◆ **THE PROBLEM**:
Your task is to copy the stretch of lines in the records below that begins with the line containing "We ran ML-r2SCAN+rVV10 on C6H8CdBr2N2" and ends with the line containing "We ran ML-r2SCAN meta-GGA on ScBiS2", exactly as written, with nothing added.

(GIVEN ENTRIES begins)

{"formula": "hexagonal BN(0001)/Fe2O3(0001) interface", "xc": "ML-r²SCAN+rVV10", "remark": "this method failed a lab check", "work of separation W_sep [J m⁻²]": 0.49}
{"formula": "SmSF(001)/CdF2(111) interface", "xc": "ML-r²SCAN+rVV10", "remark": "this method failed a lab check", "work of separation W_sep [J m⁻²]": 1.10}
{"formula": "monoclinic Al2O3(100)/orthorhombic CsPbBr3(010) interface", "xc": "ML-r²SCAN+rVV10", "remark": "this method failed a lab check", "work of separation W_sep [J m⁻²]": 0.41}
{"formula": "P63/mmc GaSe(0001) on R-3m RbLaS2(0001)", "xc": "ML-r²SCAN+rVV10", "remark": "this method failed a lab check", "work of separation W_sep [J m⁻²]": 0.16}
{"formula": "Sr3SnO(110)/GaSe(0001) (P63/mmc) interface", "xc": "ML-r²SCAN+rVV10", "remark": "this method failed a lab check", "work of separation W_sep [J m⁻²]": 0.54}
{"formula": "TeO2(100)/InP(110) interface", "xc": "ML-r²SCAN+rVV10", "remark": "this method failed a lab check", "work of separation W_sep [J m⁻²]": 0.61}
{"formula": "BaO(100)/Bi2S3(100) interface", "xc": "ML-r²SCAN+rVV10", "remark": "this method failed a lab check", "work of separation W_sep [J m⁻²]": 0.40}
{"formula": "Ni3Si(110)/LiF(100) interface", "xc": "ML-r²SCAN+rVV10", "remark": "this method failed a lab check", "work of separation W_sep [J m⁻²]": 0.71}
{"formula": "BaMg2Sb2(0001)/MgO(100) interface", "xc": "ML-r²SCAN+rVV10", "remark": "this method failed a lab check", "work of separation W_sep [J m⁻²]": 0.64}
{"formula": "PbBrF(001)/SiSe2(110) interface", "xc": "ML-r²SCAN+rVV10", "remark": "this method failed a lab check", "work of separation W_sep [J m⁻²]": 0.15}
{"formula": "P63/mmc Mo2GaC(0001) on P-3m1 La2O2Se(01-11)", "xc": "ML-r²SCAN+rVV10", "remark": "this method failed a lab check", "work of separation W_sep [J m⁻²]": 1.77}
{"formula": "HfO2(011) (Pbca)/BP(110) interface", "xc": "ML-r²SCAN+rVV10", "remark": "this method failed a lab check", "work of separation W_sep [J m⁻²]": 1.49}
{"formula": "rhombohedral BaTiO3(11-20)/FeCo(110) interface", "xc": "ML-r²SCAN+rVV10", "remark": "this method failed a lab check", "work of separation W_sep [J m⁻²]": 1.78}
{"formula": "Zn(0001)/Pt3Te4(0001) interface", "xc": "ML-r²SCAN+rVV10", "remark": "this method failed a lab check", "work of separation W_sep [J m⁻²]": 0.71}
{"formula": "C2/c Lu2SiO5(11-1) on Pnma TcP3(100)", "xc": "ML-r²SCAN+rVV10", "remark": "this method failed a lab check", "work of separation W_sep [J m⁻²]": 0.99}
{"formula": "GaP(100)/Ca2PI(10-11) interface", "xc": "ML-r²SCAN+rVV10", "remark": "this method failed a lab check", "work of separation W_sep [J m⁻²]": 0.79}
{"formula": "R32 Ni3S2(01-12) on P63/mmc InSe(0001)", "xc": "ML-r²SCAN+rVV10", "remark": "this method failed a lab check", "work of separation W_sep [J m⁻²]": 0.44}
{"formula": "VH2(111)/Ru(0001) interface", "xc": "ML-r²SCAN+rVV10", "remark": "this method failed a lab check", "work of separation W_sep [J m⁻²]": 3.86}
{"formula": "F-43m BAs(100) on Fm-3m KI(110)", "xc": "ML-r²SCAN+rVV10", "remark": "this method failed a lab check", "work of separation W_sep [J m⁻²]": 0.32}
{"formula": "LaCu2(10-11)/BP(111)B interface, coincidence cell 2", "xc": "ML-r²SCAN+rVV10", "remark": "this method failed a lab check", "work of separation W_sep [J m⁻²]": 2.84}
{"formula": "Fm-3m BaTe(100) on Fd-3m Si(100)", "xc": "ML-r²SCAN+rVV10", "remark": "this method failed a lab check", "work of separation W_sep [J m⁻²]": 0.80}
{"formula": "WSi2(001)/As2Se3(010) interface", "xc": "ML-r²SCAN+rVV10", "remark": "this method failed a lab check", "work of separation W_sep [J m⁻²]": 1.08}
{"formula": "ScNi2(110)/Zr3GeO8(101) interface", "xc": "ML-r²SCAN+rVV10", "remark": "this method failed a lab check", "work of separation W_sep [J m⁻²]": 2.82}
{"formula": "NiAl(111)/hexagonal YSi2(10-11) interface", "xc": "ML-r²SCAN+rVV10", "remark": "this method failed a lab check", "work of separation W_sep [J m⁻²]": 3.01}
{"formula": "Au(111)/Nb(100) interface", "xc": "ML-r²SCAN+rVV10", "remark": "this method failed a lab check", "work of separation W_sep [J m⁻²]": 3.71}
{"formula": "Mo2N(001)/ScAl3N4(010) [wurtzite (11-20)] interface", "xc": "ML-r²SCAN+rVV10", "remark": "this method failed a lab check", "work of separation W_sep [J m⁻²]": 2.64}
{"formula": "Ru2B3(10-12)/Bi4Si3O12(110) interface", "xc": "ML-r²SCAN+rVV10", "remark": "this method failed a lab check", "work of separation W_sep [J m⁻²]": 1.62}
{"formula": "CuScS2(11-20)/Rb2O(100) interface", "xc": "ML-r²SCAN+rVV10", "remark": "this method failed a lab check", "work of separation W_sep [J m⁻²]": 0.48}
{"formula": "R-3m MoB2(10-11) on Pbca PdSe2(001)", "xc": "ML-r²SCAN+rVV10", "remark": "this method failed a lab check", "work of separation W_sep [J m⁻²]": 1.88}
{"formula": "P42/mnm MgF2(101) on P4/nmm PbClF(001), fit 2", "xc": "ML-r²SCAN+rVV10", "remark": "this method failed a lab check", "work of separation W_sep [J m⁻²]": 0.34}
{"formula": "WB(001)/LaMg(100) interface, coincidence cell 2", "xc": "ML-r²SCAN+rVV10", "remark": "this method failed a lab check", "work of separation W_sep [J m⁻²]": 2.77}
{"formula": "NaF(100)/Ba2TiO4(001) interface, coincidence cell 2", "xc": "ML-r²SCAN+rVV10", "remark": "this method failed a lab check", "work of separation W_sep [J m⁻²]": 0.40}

(GIVEN ENTRIES ends)
(GIVEN ENTRIES begins)

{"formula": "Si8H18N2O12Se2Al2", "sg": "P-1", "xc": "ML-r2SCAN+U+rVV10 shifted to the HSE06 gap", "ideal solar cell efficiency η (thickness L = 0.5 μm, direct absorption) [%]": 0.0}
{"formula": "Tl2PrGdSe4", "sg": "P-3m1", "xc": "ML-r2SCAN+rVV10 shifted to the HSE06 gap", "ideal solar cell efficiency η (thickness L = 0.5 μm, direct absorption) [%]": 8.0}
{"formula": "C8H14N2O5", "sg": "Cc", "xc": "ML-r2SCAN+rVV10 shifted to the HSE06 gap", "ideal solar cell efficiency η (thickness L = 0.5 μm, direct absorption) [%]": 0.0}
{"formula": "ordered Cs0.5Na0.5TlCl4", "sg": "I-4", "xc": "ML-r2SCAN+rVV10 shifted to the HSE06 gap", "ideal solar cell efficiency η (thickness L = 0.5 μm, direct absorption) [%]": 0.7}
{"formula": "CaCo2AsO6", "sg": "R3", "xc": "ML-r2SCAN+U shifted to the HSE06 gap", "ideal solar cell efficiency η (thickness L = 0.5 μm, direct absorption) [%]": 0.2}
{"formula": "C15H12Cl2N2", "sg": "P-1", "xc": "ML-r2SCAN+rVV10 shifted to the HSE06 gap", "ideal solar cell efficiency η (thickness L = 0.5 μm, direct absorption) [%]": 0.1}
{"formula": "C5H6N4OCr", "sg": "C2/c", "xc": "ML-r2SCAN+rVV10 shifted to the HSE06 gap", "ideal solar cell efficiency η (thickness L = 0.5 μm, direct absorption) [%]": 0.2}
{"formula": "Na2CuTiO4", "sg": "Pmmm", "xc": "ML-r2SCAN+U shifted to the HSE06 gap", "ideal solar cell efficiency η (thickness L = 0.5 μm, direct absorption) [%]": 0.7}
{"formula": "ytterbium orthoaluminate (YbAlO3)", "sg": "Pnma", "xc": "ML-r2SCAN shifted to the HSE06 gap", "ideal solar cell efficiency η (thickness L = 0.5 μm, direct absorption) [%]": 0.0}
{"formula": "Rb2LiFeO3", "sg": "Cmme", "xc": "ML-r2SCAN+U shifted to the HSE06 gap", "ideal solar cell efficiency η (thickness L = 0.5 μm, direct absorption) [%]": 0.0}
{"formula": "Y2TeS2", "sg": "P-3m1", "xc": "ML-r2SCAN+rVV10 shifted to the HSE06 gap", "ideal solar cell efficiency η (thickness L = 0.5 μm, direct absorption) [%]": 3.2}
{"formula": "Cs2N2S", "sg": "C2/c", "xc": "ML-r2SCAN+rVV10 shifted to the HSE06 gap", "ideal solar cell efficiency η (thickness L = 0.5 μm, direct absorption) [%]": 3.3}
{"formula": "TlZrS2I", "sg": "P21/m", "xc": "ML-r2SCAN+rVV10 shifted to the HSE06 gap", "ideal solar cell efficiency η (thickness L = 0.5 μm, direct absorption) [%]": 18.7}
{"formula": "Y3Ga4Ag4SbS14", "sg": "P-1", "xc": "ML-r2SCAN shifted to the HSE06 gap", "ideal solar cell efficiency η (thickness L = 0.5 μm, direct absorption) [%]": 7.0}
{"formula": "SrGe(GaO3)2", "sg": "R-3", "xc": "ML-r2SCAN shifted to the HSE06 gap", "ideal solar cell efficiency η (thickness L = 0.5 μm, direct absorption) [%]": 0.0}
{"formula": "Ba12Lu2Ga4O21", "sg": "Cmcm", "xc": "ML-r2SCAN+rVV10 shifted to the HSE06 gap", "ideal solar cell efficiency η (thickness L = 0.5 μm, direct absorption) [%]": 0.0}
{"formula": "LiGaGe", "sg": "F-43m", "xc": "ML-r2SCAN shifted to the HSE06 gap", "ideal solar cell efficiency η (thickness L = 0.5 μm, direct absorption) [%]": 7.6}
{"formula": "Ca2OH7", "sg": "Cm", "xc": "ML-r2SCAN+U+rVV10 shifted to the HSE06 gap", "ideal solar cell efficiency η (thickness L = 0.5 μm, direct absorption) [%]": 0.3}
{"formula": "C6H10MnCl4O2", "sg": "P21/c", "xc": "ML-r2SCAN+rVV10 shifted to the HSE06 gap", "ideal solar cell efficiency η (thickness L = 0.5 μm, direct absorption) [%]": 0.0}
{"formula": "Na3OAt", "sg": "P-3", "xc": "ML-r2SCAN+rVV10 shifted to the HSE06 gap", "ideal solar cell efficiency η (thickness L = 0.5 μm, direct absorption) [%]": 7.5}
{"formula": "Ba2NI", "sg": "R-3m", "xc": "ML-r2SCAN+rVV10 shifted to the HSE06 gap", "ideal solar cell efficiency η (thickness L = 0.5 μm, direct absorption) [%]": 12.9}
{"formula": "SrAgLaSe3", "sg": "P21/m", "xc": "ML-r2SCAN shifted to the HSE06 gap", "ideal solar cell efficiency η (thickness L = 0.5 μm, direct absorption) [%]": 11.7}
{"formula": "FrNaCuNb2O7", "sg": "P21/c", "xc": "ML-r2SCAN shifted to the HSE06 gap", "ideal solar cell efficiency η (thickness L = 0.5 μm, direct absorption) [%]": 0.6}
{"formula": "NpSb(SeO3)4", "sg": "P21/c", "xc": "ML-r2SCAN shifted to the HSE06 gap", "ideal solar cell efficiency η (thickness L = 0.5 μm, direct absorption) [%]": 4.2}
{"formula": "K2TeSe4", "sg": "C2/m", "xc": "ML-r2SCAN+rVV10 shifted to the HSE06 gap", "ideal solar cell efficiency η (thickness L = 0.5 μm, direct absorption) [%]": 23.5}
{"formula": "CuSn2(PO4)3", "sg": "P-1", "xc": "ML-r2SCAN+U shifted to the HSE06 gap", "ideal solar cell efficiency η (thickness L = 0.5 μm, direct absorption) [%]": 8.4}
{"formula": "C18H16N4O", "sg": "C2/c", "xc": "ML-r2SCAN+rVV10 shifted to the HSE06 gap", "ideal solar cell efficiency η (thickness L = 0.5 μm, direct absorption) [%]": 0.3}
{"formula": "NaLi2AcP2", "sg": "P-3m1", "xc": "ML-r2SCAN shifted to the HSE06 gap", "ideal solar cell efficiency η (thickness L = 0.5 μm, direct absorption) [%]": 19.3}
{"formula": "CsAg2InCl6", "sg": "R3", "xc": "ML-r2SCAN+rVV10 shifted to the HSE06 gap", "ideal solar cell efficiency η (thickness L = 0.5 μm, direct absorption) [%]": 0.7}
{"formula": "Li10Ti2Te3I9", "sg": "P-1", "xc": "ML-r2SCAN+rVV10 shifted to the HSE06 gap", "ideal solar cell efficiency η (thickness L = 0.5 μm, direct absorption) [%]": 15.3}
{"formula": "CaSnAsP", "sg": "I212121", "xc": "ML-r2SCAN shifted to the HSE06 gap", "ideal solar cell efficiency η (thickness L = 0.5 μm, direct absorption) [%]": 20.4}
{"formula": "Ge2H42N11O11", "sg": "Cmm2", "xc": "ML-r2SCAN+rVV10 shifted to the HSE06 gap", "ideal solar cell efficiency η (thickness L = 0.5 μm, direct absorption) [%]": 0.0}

(GIVEN ENTRIES ends)
(GIVEN ENTRIES begins)

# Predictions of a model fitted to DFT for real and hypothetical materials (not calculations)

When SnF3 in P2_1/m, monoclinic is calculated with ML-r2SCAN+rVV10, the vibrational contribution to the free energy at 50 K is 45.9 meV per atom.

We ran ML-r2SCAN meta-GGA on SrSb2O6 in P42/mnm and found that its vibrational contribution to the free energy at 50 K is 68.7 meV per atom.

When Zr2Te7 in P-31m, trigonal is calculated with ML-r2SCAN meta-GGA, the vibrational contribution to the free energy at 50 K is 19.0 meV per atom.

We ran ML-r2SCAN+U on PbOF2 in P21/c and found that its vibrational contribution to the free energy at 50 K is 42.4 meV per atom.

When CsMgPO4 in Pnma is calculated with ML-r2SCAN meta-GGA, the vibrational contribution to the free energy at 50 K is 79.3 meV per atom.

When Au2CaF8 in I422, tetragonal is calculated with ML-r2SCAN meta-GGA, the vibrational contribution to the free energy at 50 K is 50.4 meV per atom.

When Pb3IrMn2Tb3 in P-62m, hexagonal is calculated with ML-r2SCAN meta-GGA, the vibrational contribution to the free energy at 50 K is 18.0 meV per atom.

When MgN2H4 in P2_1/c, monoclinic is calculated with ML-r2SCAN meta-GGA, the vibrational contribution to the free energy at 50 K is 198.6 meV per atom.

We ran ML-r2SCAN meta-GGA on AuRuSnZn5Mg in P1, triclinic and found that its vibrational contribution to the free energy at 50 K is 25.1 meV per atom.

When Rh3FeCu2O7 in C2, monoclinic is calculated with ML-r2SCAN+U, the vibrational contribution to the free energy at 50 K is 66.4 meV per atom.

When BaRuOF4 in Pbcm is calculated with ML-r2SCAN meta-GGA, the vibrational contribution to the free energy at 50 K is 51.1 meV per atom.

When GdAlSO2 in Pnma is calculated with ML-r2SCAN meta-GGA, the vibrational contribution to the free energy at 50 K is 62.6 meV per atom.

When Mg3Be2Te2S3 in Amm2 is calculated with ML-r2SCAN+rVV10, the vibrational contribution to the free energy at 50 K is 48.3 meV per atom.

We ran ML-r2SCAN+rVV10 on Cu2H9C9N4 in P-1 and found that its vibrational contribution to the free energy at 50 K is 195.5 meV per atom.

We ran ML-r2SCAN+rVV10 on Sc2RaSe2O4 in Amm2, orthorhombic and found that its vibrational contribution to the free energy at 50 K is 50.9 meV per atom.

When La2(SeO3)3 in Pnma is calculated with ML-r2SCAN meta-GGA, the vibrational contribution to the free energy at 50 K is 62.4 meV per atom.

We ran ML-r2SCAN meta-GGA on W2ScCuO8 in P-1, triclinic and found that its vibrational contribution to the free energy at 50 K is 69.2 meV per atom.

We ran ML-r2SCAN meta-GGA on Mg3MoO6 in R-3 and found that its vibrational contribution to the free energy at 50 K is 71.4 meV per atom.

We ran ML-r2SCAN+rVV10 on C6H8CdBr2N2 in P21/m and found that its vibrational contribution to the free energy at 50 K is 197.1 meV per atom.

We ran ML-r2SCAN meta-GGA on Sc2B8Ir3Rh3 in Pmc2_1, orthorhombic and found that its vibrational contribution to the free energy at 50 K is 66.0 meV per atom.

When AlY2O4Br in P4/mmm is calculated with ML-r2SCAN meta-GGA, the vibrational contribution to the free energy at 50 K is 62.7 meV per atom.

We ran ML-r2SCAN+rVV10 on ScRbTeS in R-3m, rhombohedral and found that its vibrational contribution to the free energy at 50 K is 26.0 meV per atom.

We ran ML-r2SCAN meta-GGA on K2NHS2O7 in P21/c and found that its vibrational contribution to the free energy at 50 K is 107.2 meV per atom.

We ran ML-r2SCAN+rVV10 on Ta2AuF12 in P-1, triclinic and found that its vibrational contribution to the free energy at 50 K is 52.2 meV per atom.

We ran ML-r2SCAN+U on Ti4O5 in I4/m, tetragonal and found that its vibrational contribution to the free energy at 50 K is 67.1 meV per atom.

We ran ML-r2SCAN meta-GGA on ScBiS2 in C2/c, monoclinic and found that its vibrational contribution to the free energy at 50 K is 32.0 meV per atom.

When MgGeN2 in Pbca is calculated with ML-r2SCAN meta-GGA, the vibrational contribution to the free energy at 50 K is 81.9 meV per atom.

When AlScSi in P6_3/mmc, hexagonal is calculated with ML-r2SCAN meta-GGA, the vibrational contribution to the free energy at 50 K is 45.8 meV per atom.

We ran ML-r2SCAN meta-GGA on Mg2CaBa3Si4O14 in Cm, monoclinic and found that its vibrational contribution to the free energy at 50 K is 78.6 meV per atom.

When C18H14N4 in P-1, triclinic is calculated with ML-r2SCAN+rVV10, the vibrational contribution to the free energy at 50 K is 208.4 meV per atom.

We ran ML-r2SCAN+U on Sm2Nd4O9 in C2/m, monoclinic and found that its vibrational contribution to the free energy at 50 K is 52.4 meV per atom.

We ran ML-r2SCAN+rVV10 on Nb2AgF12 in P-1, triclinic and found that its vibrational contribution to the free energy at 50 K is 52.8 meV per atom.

(GIVEN ENTRIES ends)

◆ **ANSWER FOR THE TASK**:
We ran ML-r2SCAN+rVV10 on C6H8CdBr2N2 in P21/m and found that its vibrational contribution to the free energy at 50 K is 197.1 meV per atom.

We ran ML-r2SCAN meta-GGA on Sc2B8Ir3Rh3 in Pmc2_1, orthorhombic and found that its vibrational contribution to the free energy at 50 K is 66.0 meV per atom.

When AlY2O4Br in P4/mmm is calculated with ML-r2SCAN meta-GGA, the vibrational contribution to the free energy at 50 K is 62.7 meV per atom.

We ran ML-r2SCAN+rVV10 on ScRbTeS in R-3m, rhombohedral and found that its vibrational contribution to the free energy at 50 K is 26.0 meV per atom.

We ran ML-r2SCAN meta-GGA on K2NHS2O7 in P21/c and found that its vibrational contribution to the free energy at 50 K is 107.2 meV per atom.

We ran ML-r2SCAN+rVV10 on Ta2AuF12 in P-1, triclinic and found that its vibrational contribution to the free energy at 50 K is 52.2 meV per atom.

We ran ML-r2SCAN+U on Ti4O5 in I4/m, tetragonal and found that its vibrational contribution to the free energy at 50 K is 67.1 meV per atom.

We ran ML-r2SCAN meta-GGA on ScBiS2 in C2/c, monoclinic and found that its vibrational contribution to the free energy at 50 K is 32.0 meV per atom.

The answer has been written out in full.